Task objective ->
Only one stretch of the data below is wanted: the lines starting at the one with "Task: estimate the rVV10" and ending at the one with "Answer: bulk elastic modulus 58 GPa", both included, given again exactly.

Working data ->
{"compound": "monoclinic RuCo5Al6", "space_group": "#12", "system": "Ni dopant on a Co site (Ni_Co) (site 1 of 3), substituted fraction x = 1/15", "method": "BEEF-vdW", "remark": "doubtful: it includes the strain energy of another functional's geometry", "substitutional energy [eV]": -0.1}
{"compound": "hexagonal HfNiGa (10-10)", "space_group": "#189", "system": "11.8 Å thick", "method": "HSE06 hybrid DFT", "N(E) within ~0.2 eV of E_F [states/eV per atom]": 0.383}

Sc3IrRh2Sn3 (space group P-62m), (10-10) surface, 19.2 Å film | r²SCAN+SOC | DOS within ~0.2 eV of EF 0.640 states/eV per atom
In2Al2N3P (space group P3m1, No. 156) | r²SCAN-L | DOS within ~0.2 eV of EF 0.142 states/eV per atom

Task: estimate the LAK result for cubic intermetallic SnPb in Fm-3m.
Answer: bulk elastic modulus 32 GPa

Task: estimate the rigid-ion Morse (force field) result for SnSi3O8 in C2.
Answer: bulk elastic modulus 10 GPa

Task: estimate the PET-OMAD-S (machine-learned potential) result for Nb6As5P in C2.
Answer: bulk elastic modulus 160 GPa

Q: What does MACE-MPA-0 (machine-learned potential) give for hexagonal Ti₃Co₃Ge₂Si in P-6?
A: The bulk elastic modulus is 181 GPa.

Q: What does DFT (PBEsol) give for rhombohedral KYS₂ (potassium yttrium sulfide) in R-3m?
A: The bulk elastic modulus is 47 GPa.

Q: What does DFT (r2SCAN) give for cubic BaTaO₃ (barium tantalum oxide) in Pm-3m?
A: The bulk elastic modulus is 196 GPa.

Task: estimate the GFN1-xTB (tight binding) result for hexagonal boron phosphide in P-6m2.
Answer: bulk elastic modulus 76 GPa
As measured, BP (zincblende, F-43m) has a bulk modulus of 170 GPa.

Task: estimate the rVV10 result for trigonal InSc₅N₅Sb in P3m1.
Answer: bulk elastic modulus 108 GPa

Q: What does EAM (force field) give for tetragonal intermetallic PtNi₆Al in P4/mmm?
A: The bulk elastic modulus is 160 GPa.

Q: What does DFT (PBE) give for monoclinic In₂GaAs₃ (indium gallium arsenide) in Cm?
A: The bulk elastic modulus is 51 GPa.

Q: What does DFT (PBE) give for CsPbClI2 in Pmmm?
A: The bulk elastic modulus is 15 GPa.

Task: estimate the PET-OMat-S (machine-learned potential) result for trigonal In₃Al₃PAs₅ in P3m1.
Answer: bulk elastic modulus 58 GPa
==
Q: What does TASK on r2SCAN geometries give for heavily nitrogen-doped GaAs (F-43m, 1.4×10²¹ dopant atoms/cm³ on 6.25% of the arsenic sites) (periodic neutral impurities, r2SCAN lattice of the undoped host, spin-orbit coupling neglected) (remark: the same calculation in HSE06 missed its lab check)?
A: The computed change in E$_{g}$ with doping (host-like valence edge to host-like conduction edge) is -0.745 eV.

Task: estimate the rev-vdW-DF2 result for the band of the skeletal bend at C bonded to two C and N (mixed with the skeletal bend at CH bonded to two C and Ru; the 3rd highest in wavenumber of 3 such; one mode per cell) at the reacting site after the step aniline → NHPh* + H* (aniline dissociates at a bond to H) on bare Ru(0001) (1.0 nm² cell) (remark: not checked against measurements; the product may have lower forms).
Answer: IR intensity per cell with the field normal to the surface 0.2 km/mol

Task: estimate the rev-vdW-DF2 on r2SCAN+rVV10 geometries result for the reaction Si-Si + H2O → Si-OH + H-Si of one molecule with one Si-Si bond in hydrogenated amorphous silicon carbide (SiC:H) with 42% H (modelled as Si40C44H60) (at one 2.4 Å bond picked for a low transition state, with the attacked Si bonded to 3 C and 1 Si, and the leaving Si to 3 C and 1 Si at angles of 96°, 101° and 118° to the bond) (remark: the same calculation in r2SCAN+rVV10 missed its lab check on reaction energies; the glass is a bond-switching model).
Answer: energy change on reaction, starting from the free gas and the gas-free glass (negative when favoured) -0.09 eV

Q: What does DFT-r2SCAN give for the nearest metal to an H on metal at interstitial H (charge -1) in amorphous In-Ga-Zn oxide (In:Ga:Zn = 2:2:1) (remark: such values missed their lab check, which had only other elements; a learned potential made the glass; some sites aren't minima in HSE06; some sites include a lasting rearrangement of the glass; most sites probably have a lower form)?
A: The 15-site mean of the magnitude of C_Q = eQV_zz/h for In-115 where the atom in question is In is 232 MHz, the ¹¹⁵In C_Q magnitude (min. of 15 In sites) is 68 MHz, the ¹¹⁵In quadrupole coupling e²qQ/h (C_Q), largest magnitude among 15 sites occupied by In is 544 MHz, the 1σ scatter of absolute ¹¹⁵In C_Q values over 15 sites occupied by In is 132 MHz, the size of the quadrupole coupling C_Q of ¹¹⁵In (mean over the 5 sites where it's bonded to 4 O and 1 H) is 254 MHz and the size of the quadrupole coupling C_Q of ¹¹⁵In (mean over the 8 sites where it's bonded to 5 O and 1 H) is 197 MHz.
--
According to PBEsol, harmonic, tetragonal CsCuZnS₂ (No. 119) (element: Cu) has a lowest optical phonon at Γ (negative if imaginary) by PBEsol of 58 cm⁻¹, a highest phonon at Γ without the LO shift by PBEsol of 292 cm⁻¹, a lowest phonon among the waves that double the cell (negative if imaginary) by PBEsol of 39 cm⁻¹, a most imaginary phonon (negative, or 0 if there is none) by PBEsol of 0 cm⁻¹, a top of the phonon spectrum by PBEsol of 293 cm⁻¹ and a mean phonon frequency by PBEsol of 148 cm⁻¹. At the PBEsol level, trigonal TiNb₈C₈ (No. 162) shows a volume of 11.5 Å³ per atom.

Response ->
Task: estimate the rVV10 result for trigonal InSc₅N₅Sb in P3m1.
Answer: bulk elastic modulus 108 GPa

Q: What does EAM (force field) give for tetragonal intermetallic PtNi₆Al in P4/mmm?
A: The bulk elastic modulus is 160 GPa.

Q: What does DFT (PBE) give for monoclinic In₂GaAs₃ (indium gallium arsenide) in Cm?
A: The bulk elastic modulus is 51 GPa.

Q: What does DFT (PBE) give for CsPbClI2 in Pmmm?
A: The bulk elastic modulus is 15 GPa.

Task: estimate the PET-OMat-S (machine-learned potential) result for trigonal In₃Al₃PAs₅ in P3m1.
Answer: bulk elastic modulus 58 GPa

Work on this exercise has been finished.